→ **Problem**: Look at each line of the listing. Copy those that hold the string "₅Ca₀".

→ **Information given**:
PbHf₀.₂₅Ge₀.₇₅O₃–Ba₀.₅Sr₀.₅TiO₃ heterointerface grown on Ba₀.₅Ca₀.₅HfO₃(001); an ML model of a dielectric-dependent hybrid+SOC (remark: this method failed a lab check); conduction band offset ΔEc (positive if lower in PbHf₀.₂₅Ge₀.₇₅O₃): -0.15 eV
SrSn₀.₂₅Ti₀.₇₅O₃–BiGa₀.₂₅Sc₀.₇₅O₃ heterointerface grown on SrSn₀.₂₅Ti₀.₇₅O₃(001); an ML model of a dielectric-dependent hybrid+SOC (remark: this method failed a lab check); conduction band offset ΔEc (positive if lower in SrSn₀.₂₅Ti₀.₇₅O₃): 0.72 eV
β-(Al₀.₆₂₅Ga₀.₃₇₅)₂O₃–β-Al₀.₅In₀.₂₅Ga₁.₂₅O₃ heterointerface grown on β-Al₀.₇₅Ga₁.₂₅O₃(001); an ML model of a dielectric-dependent hybrid+SOC (remark: this method failed a lab check); conduction band offset ΔEc (positive if lower in β-Al₁.₂₅Ga₀.₇₅O₃): -1.01 eV
K₀.₅Na₀.₅NbO₃–PbTiO₃ heterointerface grown on NaSbO₃(001); an ML model of a dielectric-dependent hybrid+SOC (remark: this method failed a lab check); conduction band offset ΔEc (positive if lower in K₀.₅Na₀.₅NbO₃): 0.46 eV
Ba₀.₅Ca₀.₅Zr₀.₇₅Sn₀.₂₅O₃–Ba₀.₅Ca₀.₅Zr₀.₂₅Hf₀.₇₅O₃ heterointerface grown on CaSnO₃(001); an ML model of a dielectric-dependent hybrid+SOC (remark: this method failed a lab check); conduction band offset ΔEc (positive if lower in Ba₀.₅Ca₀.₅Zr₀.₇₅Sn₀.₂₅O₃): -0.09 eV
AgTaO₃–Ca₀.₅Pb₀.₅Sn₀.₅Ti₀.₅O₃ heterointerface grown on LaGaO₃(001); an ML model of a dielectric-dependent hybrid+SOC (remark: this method failed a lab check); conduction band offset ΔEc (positive if lower in AgTaO₃): 0.75 eV
β-Al1.25In0.5Ga0.25O3/β-AlIn0.25Ga0.75O3 on β-Ga2O3(010); an ML model of a dielectric-dependent hybrid+SOC (remark: this method failed a lab check); conduction band offset ΔEc (positive if lower in β-Al₁.₂₅In₀.₅Ga₀.₂₅O₃): 0.23 eV
β-AlIn₀.₅Ga₀.₅O₃–β-Al₀.₅In₀.₂₅Ga₁.₂₅O₃ heterointerface grown on β-Ga₂O₃(001); an ML model of a dielectric-dependent hybrid+SOC (remark: this method failed a lab check); conduction band offset ΔEc (positive if lower in β-AlIn₀.₅Ga₀.₅O₃): 0.07 eV
Ba₀.₅Ca₀.₅SnO₃–CaTiO₃ heterointerface grown on PbZrO₃(001); an ML model of a dielectric-dependent hybrid+SOC (remark: this method failed a lab check); conduction band offset ΔEc (positive if lower in Ba₀.₅Ca₀.₅SnO₃): 0.48 eV
β-Ga2O3/β-Al0.75In0.5Ga0.75O3 on β-Al0.25In0.25Ga1.5O3(−201); an ML model of a dielectric-dependent hybrid+SOC (remark: this method failed a lab check); conduction band offset ΔEc (positive if lower in β-Ga₂O₃): 0.31 eV
YScO₃–BiScO₃ heterointerface grown on LaScO₃(001); an ML model of a dielectric-dependent hybrid+SOC (remark: this method failed a lab check); conduction band offset ΔEc (positive if lower in YScO₃): -2.07 eV
β-(Al₀.₇₅In₀.₂₅)₂O₃–β-Al₁.₂₅In₀.₂₅Ga₀.₅O₃ heterointerface grown on β-Ga₂O₃(−201); an ML model of a dielectric-dependent hybrid+SOC (remark: this method failed a lab check); conduction band offset ΔEc (positive if lower in β-Al₁.₅In₀.₅O₃): -0.24 eV
AgNbO₃–K₀.₅Na₀.₅NbO₃ heterointerface grown on YInO₃(001); an ML model of a dielectric-dependent hybrid+SOC (remark: this method failed a lab check); conduction band offset ΔEc (positive if lower in AgNbO₃): 0.09 eV
YLuO₃–PbSnO₃ heterointerface grown on GdScO₃(001); an ML model of a dielectric-dependent hybrid+SOC (remark: this method failed a lab check); conduction band offset ΔEc (positive if lower in YLuO₃): -3.22 eV
SrHfO₃–Sr₀.₅Pb₀.₅HfO₃ heterointerface grown on LaScO₃(001); an ML model of a dielectric-dependent hybrid+SOC (remark: this method failed a lab check); conduction band offset ΔEc (positive if lower in SrHfO₃): -0.98 eV
β-Al₀.₇₅In₀.₅Ga₀.₇₅O₃–β-(Al₀.₁₂₅Ga₀.₈₇₅)₂O₃ heterointerface grown on β-Al₀.₇₅In₀.₂₅GaO₃(−201); an ML model of a dielectric-dependent hybrid+SOC (remark: this method failed a lab check); conduction band offset ΔEc (positive if lower in β-Al₀.₇₅In₀.₅Ga₀.₇₅O₃): -0.06 eV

→ **Solution**:
PbHf₀.₂₅Ge₀.₇₅O₃–Ba₀.₅Sr₀.₅TiO₃ heterointerface grown on Ba₀.₅Ca₀.₅HfO₃(001); an ML model of a dielectric-dependent hybrid+SOC (remark: this method failed a lab check); conduction band offset ΔEc (positive if lower in PbHf₀.₂₅Ge₀.₇₅O₃): -0.15 eV
Ba₀.₅Ca₀.₅Zr₀.₇₅Sn₀.₂₅O₃–Ba₀.₅Ca₀.₅Zr₀.₂₅Hf₀.₇₅O₃ heterointerface grown on CaSnO₃(001); an ML model of a dielectric-dependent hybrid+SOC (remark: this method failed a lab check); conduction band offset ΔEc (positive if lower in Ba₀.₅Ca₀.₅Zr₀.₇₅Sn₀.₂₅O₃): -0.09 eV
Ba₀.₅Ca₀.₅SnO₃–CaTiO₃ heterointerface grown on PbZrO₃(001); an ML model of a dielectric-dependent hybrid+SOC (remark: this method failed a lab check); conduction band offset ΔEc (positive if lower in Ba₀.₅Ca₀.₅SnO₃): 0.48 eV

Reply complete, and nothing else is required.